=== Assignment ===
Every line of the listing below should be written out exactly.

=== Records shown ===
═══
Computed values

Within MS0, Be₅Pt (space group F4̄3m) (-3.6% equibiaxial strain in (001)) is found to have an E_strained − E_unstrained of 36.12 meV per atom and a ⟨σ_∥⟩ (tension positive) of -19.66 GPa.
Within DFT-r2SCAN, ordered HgSe₀.₈Te₀.₂ (space group R3m) (ε_[0001] = +2.4%, uniaxial) is found to have an E_strained − E_unstrained of 3.066 meV per atom and an applied uniaxial stress (σ > 0 for tension) of 1.353 GPa.
TlTeS (space group P1) (+0.75% equibiaxial strain in (001)) was studied in r2SCAN+SOC, where its E_strained − E_unstrained equals 0.223 meV per atom and its ⟨σ_∥⟩ (tension positive) equals 0.155 GPa.
Within DFT-r2SCAN, RbAlPH (space group P6₃mc) (-3% equibiaxial strain in (0001)) is found to have an E_strained − E_unstrained of 14.37 meV per atom and a ⟨σ_∥⟩ (tension positive) of -3.657 GPa.
Within DFT (LDA), ordered Ba₀.₂₅Sr₀.₅Ca₀.₂₅Se (space group Cmmm) (-0.75% equibiaxial strain in (010)) is found to have an E_strained − E_unstrained of 1.540 meV per atom and a ⟨σ_∥⟩ (tension positive) of -0.997 GPa.
ordered Mg₀.₆Zn₀.₄O (space group R3̄m) (+1.6% equibiaxial strain in (0001)) was studied in GAM, where its E_strained − E_unstrained equals 4.661 meV per atom and its ⟨σ_∥⟩ (tension positive) equals 5.113 GPa.
Within DFT-r2SCAN, rutile germanium(IV) oxide (under +3% shear between [001] and [110]) is found to have an E_strained − E_unstrained of 4.141 meV per atom and a shear stress τ of 4.754 GPa.
Within MACE-MPA-0 (machine-learned potential), Cu3Au-type ZrPt₃ (-0.75% equibiaxial strain in (001)) is found to have an E_strained − E_unstrained of 2.006 meV per atom and a ⟨σ_∥⟩ (tension positive) of -2.623 GPa.
Within r2SCAN+D4, diindium trioxide (space group C2/m) (ε_[100] = -1.5%, uniaxial) is found to have an E_strained − E_unstrained of 1.006 meV per atom and an applied uniaxial stress (σ > 0 for tension) of -1.761 GPa.
ScBi₂SbS₆ (space group P1) (ε_[001] = +1.2%, uniaxial) was studied in DFT-r2SCAN, where its E_strained − E_unstrained equals 0.535 meV per atom and its applied uniaxial stress (σ > 0 for tension) equals 0.486 GPa.
Within rigid-ion Morse (force field), ordered Mg₀.₅Zn₀.₅O (space group R3̄m) (ε_[0001] = -0.8%, uniaxial) is found to have an E_strained − E_unstrained of 0.521 meV per atom and an applied uniaxial stress (σ > 0 for tension) of -2.244 GPa.
Li₁₀N₃Br (space group P6̄m2) (+2% equibiaxial strain in (0001)) was studied in MACE-MPA-0+D3(BJ) (machine-learned potential), where its E_strained − E_unstrained equals 3.502 meV per atom and its ⟨σ_∥⟩ (tension positive) equals 2.181 GPa.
═══
=== Final answer ===
Computed values

Within MS0, Be₅Pt (space group F4̄3m) (-3.6% equibiaxial strain in (001)) is found to have an E_strained − E_unstrained of 36.12 meV per atom and a ⟨σ_∥⟩ (tension positive) of -19.66 GPa.
Within DFT-r2SCAN, ordered HgSe₀.₈Te₀.₂ (space group R3m) (ε_[0001] = +2.4%, uniaxial) is found to have an E_strained − E_unstrained of 3.066 meV per atom and an applied uniaxial stress (σ > 0 for tension) of 1.353 GPa.
TlTeS (space group P1) (+0.75% equibiaxial strain in (001)) was studied in r2SCAN+SOC, where its E_strained − E_unstrained equals 0.223 meV per atom and its ⟨σ_∥⟩ (tension positive) equals 0.155 GPa.
Within DFT-r2SCAN, RbAlPH (space group P6₃mc) (-3% equibiaxial strain in (0001)) is found to have an E_strained − E_unstrained of 14.37 meV per atom and a ⟨σ_∥⟩ (tension positive) of -3.657 GPa.
Within DFT (LDA), ordered Ba₀.₂₅Sr₀.₅Ca₀.₂₅Se (space group Cmmm) (-0.75% equibiaxial strain in (010)) is found to have an E_strained − E_unstrained of 1.540 meV per atom and a ⟨σ_∥⟩ (tension positive) of -0.997 GPa.
ordered Mg₀.₆Zn₀.₄O (space group R3̄m) (+1.6% equibiaxial strain in (0001)) was studied in GAM, where its E_strained − E_unstrained equals 4.661 meV per atom and its ⟨σ_∥⟩ (tension positive) equals 5.113 GPa.
Within DFT-r2SCAN, rutile germanium(IV) oxide (under +3% shear between [001] and [110]) is found to have an E_strained − E_unstrained of 4.141 meV per atom and a shear stress τ of 4.754 GPa.
Within MACE-MPA-0 (machine-learned potential), Cu3Au-type ZrPt₃ (-0.75% equibiaxial strain in (001)) is found to have an E_strained − E_unstrained of 2.006 meV per atom and a ⟨σ_∥⟩ (tension positive) of -2.623 GPa.
Within r2SCAN+D4, diindium trioxide (space group C2/m) (ε_[100] = -1.5%, uniaxial) is found to have an E_strained − E_unstrained of 1.006 meV per atom and an applied uniaxial stress (σ > 0 for tension) of -1.761 GPa.
ScBi₂SbS₆ (space group P1) (ε_[001] = +1.2%, uniaxial) was studied in DFT-r2SCAN, where its E_strained − E_unstrained equals 0.535 meV per atom and its applied uniaxial stress (σ > 0 for tension) equals 0.486 GPa.
Within rigid-ion Morse (force field), ordered Mg₀.₅Zn₀.₅O (space group R3̄m) (ε_[0001] = -0.8%, uniaxial) is found to have an E_strained − E_unstrained of 0.521 meV per atom and an applied uniaxial stress (σ > 0 for tension) of -2.244 GPa.
Li₁₀N₃Br (space group P6̄m2) (+2% equibiaxial strain in (0001)) was studied in MACE-MPA-0+D3(BJ) (machine-learned potential), where its E_strained − E_unstrained equals 3.502 meV per atom and its ⟨σ_∥⟩ (tension positive) equals 2.181 GPa.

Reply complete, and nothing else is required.